• Description of the task
Please print the entries below exactly, from the line with "along [11-20], other" through the line with "over directions) 0.592", including both of those lines and leaving out all others.

• Supplied entries

Simulation summary

We ran r2SCAN meta-GGA on Ru1 Y2 in P-62m and found that its resistivity times mean free path along worst axis is 87.3 ×10⁻¹⁶ Ω m². When B2 Fe5 Hf2 Mn1 in P4/mbm is calculated with r2SCAN meta-GGA, the resistivity times mean free path along worst axis is 43.0 ×10⁻¹⁶ Ω m² and the spin polarisation of current is 45 %. When Au2Al in Pnnm is calculated with r2SCAN meta-GGA, the resistivity times mean free path along worst axis is 19.9 ×10⁻¹⁶ Ω m². We ran r2SCAN meta-GGA on Li5 S8 Zr3 in R-3m and found that its resistivity times mean free path along worst axis is 56.4 ×10⁻¹⁶ Ω m².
DFT results

crystal	symmetry	case	theory	remark	result	expt.
TaW$_{3}$Mo$_{4}$Ru$_{4}$Pt$_{4}$	Immm	-3% biaxial strain in the (001) plane	r²SCAN	-	maximum first-shell W–neighbour separation r$_{max}$ 2.778 angstrom; strain along the (001) plane normal 2.771 %	-
RbErS$_{2}$	R$\bar{3}$m	at 2 GPa	B3LYP	-	maximum spin magnetic moment on a single atom 2.888 Bohr magnetons	-
Li4In2Al2Se3S5	P1	-0.5% biaxial strain in the (100) plane	r²SCAN	-	conduction-band effective mass 0.36 m₀	-
MoPtGa	Cmmm	+1% uniaxial strain along [100]	HISS+SOC	-	density of electronic states g(E) within roughly 0.2 eV on either side of the Fermi level 0.400 states/eV per atom	-
Cs$_{2}$InBr$_{5}$	P4/mmm	-	r²SCAN	-	average volume per atom 41.6 Å³/atom	-
AuSbS2	Pnma	-	evGW@r²SCAN	-	calculated energy band gap 1.26 eV	-
Mg$_{2}$Ge$_{5}$ZnO$_{8}$	P4mm	at 0.5 GPa	r²SCAN+rVV10	-	median energy of optical transitions 5.602 eV	-
Cu4ReTe3Se	Cm	-	PBEsol	-	ρ 7.802 g/cm³; mean nearest-neighbor separation 2.434 angstrom; cell length a 7.867 angstrom; lattice parameter b 7.985 angstrom; unit-cell edge length c 7.213 angstrom; angle β between the conventional lattice vectors a and c 122.0 degrees	-
Fe$_{2}$Pt	P$\bar{3}$m1	at 10 GPa	HSE06	-	density of electronic states g(E) within roughly 0.2 eV on either side of the Fermi level 0.378 states/eV per atom; spin polarisation of the electronic states near the Fermi level -38.42 %; maximum spin magnetic moment on a single atom 3.429 Bohr magnetons	-
AuCu$_{3}$Sn$_{4}$	C2/m	-	PET-MAD-S 1.6 (machine-learned potential)	-	incompressibility 84 GPa	-
ordered W$_{0.5}$Mo$_{0.5}$Se$_{3}$	P3m1	-	PET-OMAD-S (machine-learned potential)	-	lowest ω$_{opt}$(Γ) (< 0 if imaginary) -45.97 1/cm	-
Zn$_{6}$S$_{3}$Se$_{2}$Te	R3m	+4.5% shear strain between [0001] and [1-100]	Stillinger-Weber (force field)	-	strain energy E$_{s}$ 4.117 meV per atom; shearing stress 1.306 GPa	-
Co$_{5}$NiTe$_{8}$	F$\bar{4}$3m	-	MACE-MPA-0 (machine-learned potential)	without LO-TO splitting	highest optical phonon frequency at Γ 238 1/cm	-
Fe4AlSi3	P4/mmm	-	WC	-	density of electronic states g(E) within roughly 0.2 eV on either side of the Fermi level 0.437 states/eV per atom	-
MnGe$_{4}$	Fmmm	-	r²SCAN	-	heat of formation 0.14 eV/atom	-
Ti$_{4}$Ge$_{2}$SnPb	P2/m	-	LDA	-	density of electronic states g(E) within roughly 0.2 eV on either side of the Fermi level 0.641 states/eV per atom	-
Cu$_{12}$Zn$_{3}$Sn	P4/mmm	-	PET-OMAD-S (machine-learned potential)	without LO-TO splitting	highest optical phonon frequency at Γ 230 1/cm	-
MnSe	Cmcm	-	PBEsol	not the ground state; doubtful: it relaxed to a cell whose proportions differ from the given one's by over 8%	density of electronic states g(E) within roughly 0.4 eV on either side of the Fermi level 0.769 states/eV per atom; spin polarisation of the electronic states near the Fermi level -9.33 %; maximum spin magnetic moment on a single atom 3.622 Bohr magnetons	-
Ge3Si3N8	R3	+1.5% uniaxial strain along [0001]	PBEsol	-	average volume per atom 10.6 Å³/atom	-
Ni$_{2}$AuCuSn$_{4}$	P$\bar{3}$m1	-	PBEsol	-	density of electronic states g(E) within roughly 0.2 eV on either side of the Fermi level 0.425 states/eV per atom; G$_{VRH}$ 44.62 GPa; modulus of elasticity (Hill average) 118.2 GPa; C11 156.5 GPa; C12 95.18 GPa; C13 81.44 GPa	-
trigonal B2BaBe2F2O6Zn	P-3, no. 147	under an applied pressure of 8 GPa	SevenNet-l3i5 (machine-learned potential)	-	average volume per atom 9.7 Å³/atom	-
B$_{2}$Al$_{2}$NP$_{3}$	P3m1	+1% uniaxial strain along [11-20], other dimensions held	AM05	-	density of electronic states g(E) within roughly 0.2 eV on either side of the Fermi level 0.070 states/eV per atom	-
Fe3Al	Fm-3m	+1.5% uniaxial strain along [110], other dimensions held	HSE06	-	calculated energy band gap 0.00 eV	unstrained Fe3Al (Fm-3m): band gap = 0 eV (metallic, no gap)
ZrSeTe	Cm	-	r²SCAN+D3(BJ)	-	heat of formation -1.31 eV/atom	-
LaYSc$_{2}$O$_{6}$	P4/mmm	-	mBEEF	-	average volume per atom 13.1 Å³/atom	-
Cr2Te2BrI	Pmm2	spins alternating (010) planes	r²SCAN+rVV10	-	net spin moment 0.01 μ_B/atom	-
ordered Na$_{0.5}$Li$_{0.5}$ScS$_{2}$	P3m1	-	MN15-L	-	m$_{h}$* (harmonic average over directions) 0.592 m₀	-
C$_{10}$H$_{5}$ClO$_{3}$	P$\bar{1}$	at 6 GPa	HSE06+D3(BJ)	doubtful	m$_{h}$* (harmonic average over directions) 6.479 m₀	-
LuYAsSb	R3m	-	MACE-MPA-0 (machine-learned potential)	-	incompressibility 69 GPa	-
HgMgTe2	P63mc	-	PET-OMAD-S (machine-learned potential)	without LO-TO splitting	highest optical phonon frequency at Γ 257 1/cm	-
Ni3B2	P4/mbm	at 6 GPa	HSE06	-	calculated energy band gap 0.00 eV	-
TaNiGe	P4/nmm	-	SevenNet-0 (machine-learned potential)	-	lowest ω$_{opt}$(Γ) (< 0 if imaginary) 59.73 1/cm	-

Within rVV10, C12H12Cl4AgN2 in P-1 is found to have an atomic volume of 12 Å^3/atom. Within SCAN+rVV10, CrV2MoN4 in P-3m1 (+1% biaxial strain in the (0001) plane) is found to have an atomic volume of 9 Å^3/atom. Within LDA+U, ordered Mg<sub>0.25</sub>Zn<sub>0.75</sub>S in #156 is found to have an atomic volume of 19 Å^3/atom. N<sub>2</sub>O in #62 (at 6 GPa) was studied in rev-vdW-DF2, where its atomic volume equals 11 Å^3/atom. Within PET-OMAD-S+D3(BJ) (machine-learned potential), the potassium gold copper selenide K<sub>2</sub>AuCuSe<sub>2</sub> in #12 is found to have an atomic volume of 28 Å^3/atom. Within EAM (force field), Co<sub>5</sub>Pd<sub>4</sub>Ni intermetallic in #156 (+2% uniaxial strain along [1-100]) is found to have an atomic volume of 13 Å^3/atom. Within HSEsol, the lithium lutetium platinum germanide LiLuPtGe in #216 is found to have an atomic volume of 16 Å^3/atom. Within PBEsol, Al<sub>3</sub>B<sub>2</sub>N<sub>6</sub>Y in #156 (at 10 GPa) is found to have an atomic volume of 9 Å^3/atom.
At the HSE06 level, Al₂WZn in I4̄m2 (-1% biaxial strain in the (001) plane) shows a lowest optical phonon at the zone centre (negative if imaginary) of 141.4 cm⁻¹.

According to CHGNet 0.3.0 (machine-learned potential), SV in Pnma (+1% biaxial strain in the (001) plane, other dimensions held) has a lowest optical phonon at the zone centre (negative if imaginary) of 104.8 cm⁻¹.

At the r2SCAN level, HfNbO₆Pb₂ in R3m shows a lowest optical phonon at the zone centre (negative if imaginary) of -56.90 cm⁻¹.

According to r2SCAN, Al₃InN₅Sc in R3m has a lowest optical phonon at the zone centre (negative if imaginary) of 71.27 cm⁻¹, a mean electronic relative permittivity of 5.247 and a long-wavelength refractive index (mean over directions) of 2.291.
Calculated properties

formula & space group & case & theory & remark & result \\
\hline
Ti3InN & Pm-3m & -2% biaxial strain in the (001) plane & r2SCAN meta-GGA & without LO-TO splitting & ω$_{max}$(Γ) 622 cm^-1 \\
Y2RhSi2 & P4/mbm & - & DFT (PBEsol) & - & E$_{f}$ -0.99 eV atom⁻¹ \\
Cd$_{2}$Sn$_{2}$AsSb$_{3}$ & C2, #5 & -1.5% strain applied along the [100] axis & r2SCAN meta-GGA & - & a 14.00 angstrom; unit cell dimension b 6.527 angstrom; c 6.458 angstrom; mass density 5.668 g/cm³; avg. NN distance r$_{NN}$ 2.716 angstrom; d$_{min}$(Sn–first shell) 2.646 angstrom \\
ZnMg$_{3}$S$_{3}$Se & R3m, #160 & - & HSE06 hybrid DFT & - & calculated band gap 3.33 eV \\
B2 PdCu & - & - & DFT (PBEsol) & - & bulk elastic modulus 185 GPa \\
Pd$_{3}$Pt$_{5}$Ag & Imm2, #44 & - & DFT (PBEsol) & - & volume 15.0 Å³ per atom \\
Hf2NbAg & P4/mmm & - & HSE06 hybrid DFT & - & E$_{f}$ 0.03 eV atom⁻¹ \\
ZnSiN$_{2}$ (zinc silicon nitride) & R$\bar{3}$m, #166 & +0.5% strain applied along the [11$\bar{2}$0] axis & PET-OMat-S+D3(BJ) (machine-learned potential) & - & volume 8.6 Å³ per atom \\
Ba$_{2}$AgSb & Fm$\bar{3}$m, #225 & - & r2SCAN meta-GGA & without LO-TO splitting & ω$_{max}$(Γ) 92 cm^-1 \\
SnSi$_{2}$Ge$_{3}$ & Imm2, #44 & - & PET-OMAD-S (machine-learned potential) & - & Debye temperature from elastic constants 314.2 K \\
Rh2CuGe & P4/mmm & - & DFT (PBEsol) & - & elastic stiffness constant C$_{13}$ 192.5 GPa; elastic stiffness constant C$_{33}$ 294.3 GPa; elastic stiffness constant C$_{44}$ 104.6 GPa; ν (Hill average) 0.357; longitudinal sound speed in the polycrystalline material 5.424 km s⁻¹; transverse acoustic velocity v$_{T}$ in polycrystalline form 2.556 km s⁻¹ \\
Pb$_{2}$ZrNbO$_{6}$ & R3m, #160 & - & SevenNet-l3i5 (machine-learned potential) & - & bulk elastic modulus 123 GPa \\
NaGaO$_{2}$ (sodium gallate) & R$\bar{3}$m, #166 & +1% equibiaxial strain in (0001) & DFT-LDA & - & strain energy per atom 2.302 meV/atom; mean in-plane normal stress in the tension-positive convention 3.656 GPa \\
RhCu & P4/mmm, #123 & - & DFT (PBEsol) & - & volume 12.6 Å³ per atom \\
YFBr$_{2}$ & P6$_{3}$/mmc, #194 & - & rVV10 & - & lowest ω$_{opt}$(Γ) (< 0 if imaginary) 20.95 cm^-1 \\
ordered Zr$_{0.5}$Ti$_{0.5}$Te$_{2}$ & P2/m, #10 & applied [010]–[100] shear of +3.6% & rVV10 & - & strain energy per atom 1.905 meV/atom; shear component of the stress tensor 0.567 GPa \\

First-principles data

Within HSE06, the (001) facet of aragonite calcium carbonate (4.0 Å thin film) is found to have a calculated band gap of 5.45 eV.
Within HSE06, a neutral palladium vacancy defect (12-fold site) in Pd7MgSb2As2 in C2/m, no. 12 (48-atom simulation cell, with respect to the elemental phases) (remark: doubtful: it includes the strain energy of another functional's geometry) is found to have a formation energy of 1.81 eV.
Silver at the magnesium position (10-fold site) in Zn2Mg5Sr in Immm, no. 71 (1/15 substitution) was studied in r2SCAN, where its density of states within about 0.4 eV of the Fermi level equals 0.452 states/eV per atom.
WV in P4/nmm, no. 129 was studied in PBEsol+DMFT, where its largest lasting moment of a d shell in the paramagnet equals 0.182 μB, its largest instantaneous moment of a d shell equals 1.841 μB and its mass enhancement of the quasiparticles equals 1.173.
Indium at the tin position (site 2 of 3) in Sn3Cu2Au in P-3m1, no. 164 (1/18 substitution) was studied in PBEsol, where its substitution energy equals -0.02 eV.
A neutral nitrogen vacancy defect (site 3 of 8) in Al2GaInN4 in Pm, no. 6 (periodic cell with 32 atoms) was studied in r2SCAN, where its mean outward shift of the defect site's first shell of neighbours equals -0.014 Å and its largest shift of a host atom equals 0.165 Å.
Within r²SCAN+D3(BJ)-ATM, V2RuBaO8 in P-3m1, no. 164 is found to have a net magnetic moment of 0.17 μB/atom.
Within PBEsol, the (11-20) facet of Sn2Zr4CN in P-3m1, no. 164 (6.6 Å thin film) is found to have a density of states within about 0.2 eV of the Fermi level of 0.675 states/eV per atom.
Within MACE-MPA-0 (machine-learned potential), the (11-20) surface of CuCoS2 in R-3m (11.6 Å film) is found to have a surface energy of 0.69 J/m2.
Within HSE06, Bi3Pu4Sb in Pm-3m, no. 221 (remark: doubtful: it includes the strain energy of another functional's geometry) is found to have an energy of mixing from PuBi and PuSb in the Fm-3m structure of -16.09 meV/atom.
A neutral Ga-on-Cu antisite in YCu4Ga8 in C2/m (26-atom cell, from the pure elements) was studied in HSE06 (remark: doubtful: it includes the strain energy of another functional's geometry), where its formation energy equals 1.28 eV.
ZnHg2CdS4 in R3m, no. 160 was studied in HSE06, where its calculated widest gap near the Fermi level equals 1.258 eV and its calculated gap between filled and empty levels equals 1.258 eV.
Within PBEsol, tantalum at the niobium position in NiNb4As in P4/mcc, no. 124 (1/16 substitution) is found to have a density of states within about 0.4 eV of the Fermi level of 0.868 states/eV per atom.
A neutral F interstitial in MgCrF6 in P312 (24-atom cell) was studied in r2SCAN, where its largest shift of a host atom equals 0.535 Å.
The (11-20) facet of MoTaZr2C4 in R3m, no. 160 (8.0 Å thin film) was studied in optB88-vdW, where its density of states within about 0.2 eV of the Fermi level equals 0.356 states/eV per atom.
Within HSE06+D3(BJ), neutral lithium at an interstitial site in tellurium tetrabromide (TeBr4) in P-1, no. 2 (30-atom supercell, Br-rich conditions) (remark: doubtful: it includes the strain energy of another functional's geometry) is found to have a formation energy of -2.25 eV.
Within PET-OMat-S (machine-learned potential), lutetium at the barium position in RuLaBa2O6 in R-3, no. 148 (1/6 substitution) (remark: not the ground state) is found to have a substitution energy of -1.28 eV.
Within PBEsol, the (010) facet of Co2YLa in Amm2, no. 38 (10.0 Å thin film) is found to have a calculated band gap of 0.00 eV.
Within r2SCAN, the (001) surface of Nb6Mo5Co in Immm (20.2 Å film) is found to have a work function of 4.59 eV.
Ba2Hf3O8 in C2/m was studied in PBEsol, where its calculated widest gap near the Fermi level equals 4.134 eV and its calculated gap between filled and empty levels equals 4.134 eV.
Sr8MgIn2 in Immm was studied in PET-OMat-S (machine-learned potential) (remark: without LO-TO splitting), where its highest zone-center phonon frequency equals 148 cm-1.
Within PBEsol+DMFT, calcium at the yttrium position in Ni4MnY in F-43m, no. 216 (1/4 substitution) is found to have a largest lasting moment of a d shell in the paramagnet of 3.866 μB and a largest instantaneous moment of a d shell of 3.956 μB.
Within HSE06, Zn12Hg3S3As2Se10 in Cm, no. 8 (two dopants in close proximity) is found to have a calculated gap between filled and empty levels of 0.000 eV.
Within HSE06, the (100) surface of FeCoNi3 in I4mm (7.4 Å film) (remark: doubtful: it includes the strain energy of another functional's geometry) is found to have a surface energy of 1.81 J/m2.
Within HSE06, Sn3Sr9O2 in P-3m1, no. 164 is found to have a calculated widest gap near the Fermi level of 0.341 eV and a calculated gap between filled and empty levels of 0.341 eV.
Within HISS, IrGeP in Pmn2_1, no. 31 is found to have a volume of 15.5 Å³/atom.
Within MACE-MPA-0 (machine-learned potential), InTlB2O6 in R-3, no. 148 is found to have a volume of 11.4 Å³/atom.
Within PBEsol, the (100) facet of AuCuCs2Br6 in I4/mmm, no. 139 (11.3 Å thin film) is found to have an electron affinity of 5.26 eV.
Within MS1, the (10-10) facet of Ru2Y in P6_3/mmc, no. 194 (4.5 Å thin film) is found to have a density of states within about 0.2 eV of the Fermi level of 1.214 states/eV per atom.
Within r2SCAN, Cr substituting for Pt (next to 1 S, 2 Se and 3 Te) in Pt2S2SeTe in Cm (1 in 12) is found to have a density of states within about 0.4 eV of the Fermi level of 0.166 states/eV per atom, a spin polarisation near the Fermi level of 4.63 %, a net spin moment of the cell of 2.946 μB and a largest spin moment on one atom of 2.933 μB.
Within HSE06, AlZnAgSe3 in P1, no. 1 is found to have a shear modulus (Hill average) of 22.36 GPa, a Young's modulus (Hill average) of 59.39 GPa, a Poisson's ratio (Hill average) of 0.328, a longitudinal speed of sound in a polycrystal of 4.187 km/s, a transverse speed of sound in a polycrystal of 2.119 km/s and an elastic Debye temperature of 244.2 K.
Within PBEsol, Ta2Mo in P-3m1 is found to have a density of states within about 0.4 eV of the Fermi level of 0.961 states/eV per atom.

Simulation summary

We ran DFT-r2SCAN on Sc4CS4 (space group C2/m) and found that its crystallographic density D_x is 3.22 g cm⁻³, its decomposition energy (negative if stable) is 56 meV/atom and its cohesive energy of the solid is 5.82 eV atom⁻¹.

We ran DFT-r2SCAN on Ni9Se2S4 (space group P321) and found that its crystallographic density D_x is 6.58 g cm⁻³, its decomposition energy (negative if stable) is 4 meV/atom, its cohesive energy of the solid is 4.30 eV atom⁻¹ and its N(E_F) is 0.43 per eV per atom.

When Nb5Ti3S12 (space group P321) is calculated with DFT-r2SCAN, the crystallographic density D_x is 4.57 g cm⁻³, the decomposition energy (negative if stable) is 16 meV/atom, the cohesive energy of the solid is 5.56 eV atom⁻¹ and the N(E_F) is 0.32 per eV per atom.

We ran DFT-r2SCAN on CuBS2 (space group Pmc21) and found that its crystallographic density D_x is 4.07 g cm⁻³ and its cohesive energy of the solid is 4.40 eV atom⁻¹.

DFT results

Mg-Rh-Ag compound Mg3RhAg in Cmcm | r2SCAN | colour parameter L*: 78 | a*: 8 | CIELAB b*: 0.00 | chroma (C*ab): 8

• Response to this exercise
B$_{2}$Al$_{2}$NP$_{3}$	P3m1	+1% uniaxial strain along [11-20], other dimensions held	AM05	-	density of electronic states g(E) within roughly 0.2 eV on either side of the Fermi level 0.070 states/eV per atom	-
Fe3Al	Fm-3m	+1.5% uniaxial strain along [110], other dimensions held	HSE06	-	calculated energy band gap 0.00 eV	unstrained Fe3Al (Fm-3m): band gap = 0 eV (metallic, no gap)
ZrSeTe	Cm	-	r²SCAN+D3(BJ)	-	heat of formation -1.31 eV/atom	-
LaYSc$_{2}$O$_{6}$	P4/mmm	-	mBEEF	-	average volume per atom 13.1 Å³/atom	-
Cr2Te2BrI	Pmm2	spins alternating (010) planes	r²SCAN+rVV10	-	net spin moment 0.01 μ_B/atom	-
ordered Na$_{0.5}$Li$_{0.5}$ScS$_{2}$	P3m1	-	MN15-L	-	m$_{h}$* (harmonic average over directions) 0.592 m₀	-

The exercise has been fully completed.